## DESCRIPTION OF THE TASK:
List every line below containing "check".

INPUT FOR THIS TASK: Begin

| formula | symmetry | system | functional | remark | result |
|---|---|---|---|---|---|
| GeNiTe | P21/c, No. 14 | - | ML-r2SCAN | without LO-TO splitting | highest zone-center phonon 254 cm-1 |
| titanium | Pm-3n, No. 223 | Au at infinite dilution | ML-r2SCAN | - | heat of solution from its element -1.51 eV |
| Sr2GaSiP | P21/m | Li on Sr's site | ML-DD-RSH-CAM | further charges may be stable | transition level above valence band (0/-1) 0.00 eV |
| NaF(100) [Fm-3m]/Nb2O5(001) [C2/c] junction | - | - | ML-r2SCAN+rVV10 | this method failed a lab check | work of separation 0.50 J/m² |
| interface between Au3Zn and InGaP2(110) | - | - | ML-r2SCAN with HSE06 band edges | this method failed a lab check | electron barrier 1.06 eV |
| Sc2Hf5Ta3C10 | R-3m | - | ML-r2SCAN | - | shear modulus 202 GPa |
| single-layer ZrSe2 supported on ZrTe2 | - | - | ML-r2SCAN+rVV10 with HSE06 band edges | this method failed a lab check | electron barrier 0.26 eV |
| rock salt-type BaO(110)–La(111) interface | - | - | ML-r2SCAN+rVV10 with HSE06 band edges | - | electron barrier -0.10 eV |
| Zn2WZrN4 | P-6m2 | - | ML-HSE06 | - | estimated band gap 0.91 eV |
| SrCaMg | I4mm, No. 107 | - | ML-r2SCAN+rVV10 | - | formation energy -0.02 eV/atom |
| amorphous Te85Ge9S6 | - | - | ML-r2SCAN+rVV10 | a learned potential made the glass | density 5.46 g/cm³ |
| Ca4SbAsBr2 | P2/m, No. 10 | - | ML-r2SCAN+rVV10 | - | formation energy -1.72 eV/atom |
| MgTa2O5 | C2 | - | ML-DD-r2SCANH with spin-orbit coupling | - | estimated band gap 1.29 eV |
| Pb4O(BO3)(VO4) | P21/c, No. 14 | - | ML-r2SCAN | - | hole mass 3.5 m_e |
| Zr4C | I4/mmm, No. 139 | - | ML-r2SCAN | - | shear modulus 53 GPa |
| antifluorite dicalcium germanide | - | temperature: 300 | ML-r2SCAN | - | mean lattice thermal conductivity with one isotope of each element at 300 K by the Boltzmann equation in r2SCAN 6.7 W/(m K) |
| monolayer MoS2 on Mo(111) | - | - | ML-r2SCAN+rVV10 | - | unrelaxed work of separation 2.12 J/m² |
| LuAl–a-ZrO2 interface | - | - | ML-r2SCAN | a learned potential made the glass; this method failed a lab check | effective work function 3.62 eV |
| BaIr4Be4 | P42/n, No. 86 | - | ML-r2SCAN | - | estimated band gap 0.00 eV |
| iron diselenide | Pnnm, No. 58 | - | ML-r2SCAN | - | electronic permittivity 17.4 |
| ZnInTlO4 | P4122, No. 91 | - | ML-r2SCAN+U | - | estimated band gap 0.76 eV |
| Cu2SnTe3(010) [Imm2] on top of CaF2(111) [Fm-3m] | - | - | ML-r2SCAN+rVV10 with HSE06 band edges | this method failed a lab check | electron barrier 4.11 eV |
| Fr4Mg3H10 | Cmce, No. 64 | - | ML-r2SCAN | without LO-TO splitting | highest zone-center phonon 1307 cm-1 |
| C4H14Na2O9S4 | Pc, No. 7 | - | ML-r2SCAN+rVV10 | - | estimated band gap 4.25 eV |
| fcc nickel | - | Ca at infinite dilution | ML-r2SCAN | - | heat of solution from its element 1.81 eV |
| SrHfO3/Ba0.5Sr0.5Zr0.25Ti0.75O3 heterojunction (substrate: Ba0.5Pb0.5TiO3(001)) | - | - | an ML model of a dielectric-dependent hybrid + spin-orbit coupling | this method failed a lab check | electron barrier from the first layer into the second -2.30 eV |
| CrCaIn | P4/nmm, No. 129 | - | ML-r2SCAN | - | plasma frequency 2.98 eV |
| Ni3SnSb | P-6m2 | (30-31) surface | ML-r2SCAN | - | surface energy 1.29 J/m2 |
| Zr3VCo12Te12Se4 | R3m, No. 160 | - | ML-HSE06 | - | estimated band gap 0.61 eV |
| MgBa4S5 | P3m1, No. 156 | at 300 K | ML-r2SCAN | - | isotopically pure lattice thermal conductivity 2.51 W/(m K) |
| amorphous Fe70B13Hf9Co8 | - | - | ML-r2SCAN | a learned potential made the glass | formation energy 0.02 eV/atom |
| ferroelectric perovskite cadmium titanate | Pna21, No. 33 | - | ML-HSE06 | - | estimated band gap 3.95 eV |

INPUT FOR THIS TASK: End

## RESPONSE TO THE EXERCISE:
| NaF(100) [Fm-3m]/Nb2O5(001) [C2/c] junction | - | - | ML-r2SCAN+rVV10 | this method failed a lab check | work of separation 0.50 J/m² |
| interface between Au3Zn and InGaP2(110) | - | - | ML-r2SCAN with HSE06 band edges | this method failed a lab check | electron barrier 1.06 eV |
| single-layer ZrSe2 supported on ZrTe2 | - | - | ML-r2SCAN+rVV10 with HSE06 band edges | this method failed a lab check | electron barrier 0.26 eV |
| LuAl–a-ZrO2 interface | - | - | ML-r2SCAN | a learned potential made the glass; this method failed a lab check | effective work function 3.62 eV |
| Cu2SnTe3(010) [Imm2] on top of CaF2(111) [Fm-3m] | - | - | ML-r2SCAN+rVV10 with HSE06 band edges | this method failed a lab check | electron barrier 4.11 eV |
| SrHfO3/Ba0.5Sr0.5Zr0.25Ti0.75O3 heterojunction (substrate: Ba0.5Pb0.5TiO3(001)) | - | - | an ML model of a dielectric-dependent hybrid + spin-orbit coupling | this method failed a lab check | electron barrier from the first layer into the second -2.30 eV |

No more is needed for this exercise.